## Try it
Give back the full data character for character.

□ □ □ □ □ □ □

# Predictions of a model fitted to DFT for materials that may not exist (not simulated directly)

Calculations on Mo2H32C22BrClO6 (P-1) with ML-r2SCAN+rVV10 yield a hole mass of 27.5 m_e.
With ML-DFT-r2SCAN, we obtain for Sr$_7$Pa$_4$ZrF$_{44}$ (P1) a hole mass of 20.5 m_e.
Calculations on ordered Ba0.5Ca0.5InCl3 (R3) with ML-r2SCAN+rVV10 yield a hole mass of 4.2 m_e.
Calculations on K2SnPaTe4 (P2/m) with ML-r2SCAN+rVV10 yield a hole mass of 1.66 m_e.
Calculations on BaAg$_2$SnSe$_2$Te$_2$ (Pnma) with ML-r2SCAN+rVV10 yield a hole mass of 0.56 m_e.
Calculations on KTlCrO$_4$ (Cmcm) with ML-DFT-r2SCAN yield a hole mass of 1.73 m_e.
Calculations on ZrAgIn (F-43m) with ML-DFT-r2SCAN yield a hole mass of 0.98 m_e.
Calculations on BaLa$_4$V$_4$GeO$_{15}$ (C2/c) with ML-r2SCAN+U yield a hole mass of 6.1 m_e.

□ □ □ □ □ □ □

## Response to this exercise
# Predictions of a model fitted to DFT for materials that may not exist (not simulated directly)

Calculations on Mo2H32C22BrClO6 (P-1) with ML-r2SCAN+rVV10 yield a hole mass of 27.5 m_e.
With ML-DFT-r2SCAN, we obtain for Sr$_7$Pa$_4$ZrF$_{44}$ (P1) a hole mass of 20.5 m_e.
Calculations on ordered Ba0.5Ca0.5InCl3 (R3) with ML-r2SCAN+rVV10 yield a hole mass of 4.2 m_e.
Calculations on K2SnPaTe4 (P2/m) with ML-r2SCAN+rVV10 yield a hole mass of 1.66 m_e.
Calculations on BaAg$_2$SnSe$_2$Te$_2$ (Pnma) with ML-r2SCAN+rVV10 yield a hole mass of 0.56 m_e.
Calculations on KTlCrO$_4$ (Cmcm) with ML-DFT-r2SCAN yield a hole mass of 1.73 m_e.
Calculations on ZrAgIn (F-43m) with ML-DFT-r2SCAN yield a hole mass of 0.98 m_e.
Calculations on BaLa$_4$V$_4$GeO$_{15}$ (C2/c) with ML-r2SCAN+U yield a hole mass of 6.1 m_e.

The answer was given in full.